Please give an exact copy of every line from the one holding "- Sc5Zr4TiCo5Ni5As10 (space" through the final line of the records below.

····················

DFT results

- Zr4Ru7As6 (space group Im-3m): r2SCAN, with independent particles film extinction coefficient at 365 nm 3.30, optical constant n of the film at a wavelength of 365 nm 3.37
- Bi2SnS4 (space group Pnma): r2SCAN with the gap of HSE06, with independent particles film extinction coefficient at 365 nm 2.65, optical constant n of the film at a wavelength of 365 nm 4.17
- Zr$_{2}$CoNiGeSb (space group R3m): r2SCAN with the gap of HSE06, with independent particles film extinction coefficient at 365 nm 2.78, optical constant n of the film at a wavelength of 365 nm 4.39
- W$_{5}$NiIr$_{4}$ (space group P4/m): r2SCAN, with independent particles film extinction coefficient at 365 nm 3.54, optical constant n of the film at a wavelength of 365 nm 3.31
- TaIrSi (space group F-43m): r2SCAN+rVV10 with the gap of HSE06, with independent particles film extinction coefficient at 365 nm 2.02, optical constant n of the film at a wavelength of 365 nm 5.02
- Sc5Zr4TiCo5Ni5As10 (space group R3m): r2SCAN with the gap of HSE06, with independent particles film extinction coefficient at 365 nm 2.55, optical constant n of the film at a wavelength of 365 nm 3.89
- GaAlSb2 (space group P-4m2): r2SCAN with the gap of HSE06, with independent particles film extinction coefficient at 365 nm 1.56, optical constant n of the film at a wavelength of 365 nm 4.16
- MgTa$_{2}$S$_{4}$ (space group Pnnm): r2SCAN with the gap of HSE06, with independent particles film extinction coefficient at 365 nm 1.56, optical constant n of the film at a wavelength of 365 nm 2.73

····················

The answer:
- Sc5Zr4TiCo5Ni5As10 (space group R3m): r2SCAN with the gap of HSE06, with independent particles film extinction coefficient at 365 nm 2.55, optical constant n of the film at a wavelength of 365 nm 3.89
- GaAlSb2 (space group P-4m2): r2SCAN with the gap of HSE06, with independent particles film extinction coefficient at 365 nm 1.56, optical constant n of the film at a wavelength of 365 nm 4.16
- MgTa$_{2}$S$_{4}$ (space group Pnnm): r2SCAN with the gap of HSE06, with independent particles film extinction coefficient at 365 nm 1.56, optical constant n of the film at a wavelength of 365 nm 2.73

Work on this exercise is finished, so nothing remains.